### What is expected
Can you retype every record below exactly as written?

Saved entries
[Start of Attachment]

formula  symmetry  theory  remark  highest zone-center phonon frequency [cm⁻¹]
cubic Be7Si  Fm-3m  ML-r2SCAN  without LO-TO splitting  670
Ba2Ag2TeSF2  Pmm2  ML-r2SCAN  without LO-TO splitting  272
tetragonal PtGaSO6  I-4m2  ML-r2SCAN  without LO-TO splitting  1062
monoclinic Bi3AsTe2  C2/c  ML-r²SCAN+rVV10  without LO-TO splitting  155
monoclinic FrCsLi4Ga2S8  Cc  ML-r2SCAN  without LO-TO splitting  499
triclinic MgNi3H6  P-1  ML-r2SCAN  without LO-TO splitting  1849
triclinic ditungsten nitride  P-1  ML-r2SCAN  without LO-TO splitting  636
K3Ba4Li2Pu3O16  R3  ML-r²SCAN+U  without LO-TO splitting  747
hexagonal Ac(OH)3  P63/m  ML-r2SCAN  without LO-TO splitting  3775
monoclinic Cs2Rb2VCu3O6  P21/c  ML-r²SCAN+U  without LO-TO splitting  865
KRb2AlF6  Fm-3m  ML-r2SCAN  without LO-TO splitting  611
orthorhombic Ac4Be3O9  Aem2  ML-r²SCAN+U  without LO-TO splitting  897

Estimates, from a fitted model

# ML-estimated thermal conductivity [W/(m K)]; ML-estimated polycrystalline bulk modulus [gigapascals]; ML-estimated atomic volume Ω [Å³]; ML-estimated enthalpy of formation [eV atom⁻¹]
Be2Ni4C3: 20.6, 202, 8.59, -0.04
DyAs5: 2.13, 61, 22.5, -0.54
Bi5S7: 0.91, 36.8, 25.2, -0.29
PrPd3Se4: 5.1, 94, 20.8, -0.9
lanthanum digermanide: 13.7, 71, 23.4, -0.71
RuSbZr: 9.3, 148, 19.63, -0.72
SrSiS3 (#194): 1.15, 37.4, 23.8, -1.6
trisulfur dichloride: 1.55, 8.3, 26.7, -0.19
ThGa₄O₈(0 2 1) surface (C2/m) by ML-DFT-r2SCAN → ionisation energy 7.19 eV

According to ML-r2SCAN+D3, Ge0.4Te0.34Si0.2S0.06 glass (remark: a learned potential made the glass) has an estimated band gap (tail states excluded) of 1.1 eV.

At the ML-r²SCAN level, Mn5RhAs3 [Amm2] shows an estimated energy gap of 0.0 eV.

According to ML-r²SCAN, KSrSc8Tl6AgSe17 [R-3] (temperature: 300) has a κ_L (avg., isotopically pure, 300 K, r2SCAN-BTE) of 0.6 W m-1 K-1.

According to ML-r2SCAN+rVV10, from the Fermi surface, BaVSe3 [Cmc21] has an average unscreened plasma frequency of 0.9 eV.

[End of Attachment]

### Output for this exercise
formula  symmetry  theory  remark  highest zone-center phonon frequency [cm⁻¹]
cubic Be7Si  Fm-3m  ML-r2SCAN  without LO-TO splitting  670
Ba2Ag2TeSF2  Pmm2  ML-r2SCAN  without LO-TO splitting  272
tetragonal PtGaSO6  I-4m2  ML-r2SCAN  without LO-TO splitting  1062
monoclinic Bi3AsTe2  C2/c  ML-r²SCAN+rVV10  without LO-TO splitting  155
monoclinic FrCsLi4Ga2S8  Cc  ML-r2SCAN  without LO-TO splitting  499
triclinic MgNi3H6  P-1  ML-r2SCAN  without LO-TO splitting  1849
triclinic ditungsten nitride  P-1  ML-r2SCAN  without LO-TO splitting  636
K3Ba4Li2Pu3O16  R3  ML-r²SCAN+U  without LO-TO splitting  747
hexagonal Ac(OH)3  P63/m  ML-r2SCAN  without LO-TO splitting  3775
monoclinic Cs2Rb2VCu3O6  P21/c  ML-r²SCAN+U  without LO-TO splitting  865
KRb2AlF6  Fm-3m  ML-r2SCAN  without LO-TO splitting  611
orthorhombic Ac4Be3O9  Aem2  ML-r²SCAN+U  without LO-TO splitting  897

Estimates, from a fitted model

# ML-estimated thermal conductivity [W/(m K)]; ML-estimated polycrystalline bulk modulus [gigapascals]; ML-estimated atomic volume Ω [Å³]; ML-estimated enthalpy of formation [eV atom⁻¹]
Be2Ni4C3: 20.6, 202, 8.59, -0.04
DyAs5: 2.13, 61, 22.5, -0.54
Bi5S7: 0.91, 36.8, 25.2, -0.29
PrPd3Se4: 5.1, 94, 20.8, -0.9
lanthanum digermanide: 13.7, 71, 23.4, -0.71
RuSbZr: 9.3, 148, 19.63, -0.72
SrSiS3 (#194): 1.15, 37.4, 23.8, -1.6
trisulfur dichloride: 1.55, 8.3, 26.7, -0.19
ThGa₄O₈(0 2 1) surface (C2/m) by ML-DFT-r2SCAN → ionisation energy 7.19 eV

According to ML-r2SCAN+D3, Ge0.4Te0.34Si0.2S0.06 glass (remark: a learned potential made the glass) has an estimated band gap (tail states excluded) of 1.1 eV.

At the ML-r²SCAN level, Mn5RhAs3 [Amm2] shows an estimated energy gap of 0.0 eV.

According to ML-r²SCAN, KSrSc8Tl6AgSe17 [R-3] (temperature: 300) has a κ_L (avg., isotopically pure, 300 K, r2SCAN-BTE) of 0.6 W m-1 K-1.

According to ML-r2SCAN+rVV10, from the Fermi surface, BaVSe3 [Cmc21] has an average unscreened plasma frequency of 0.9 eV.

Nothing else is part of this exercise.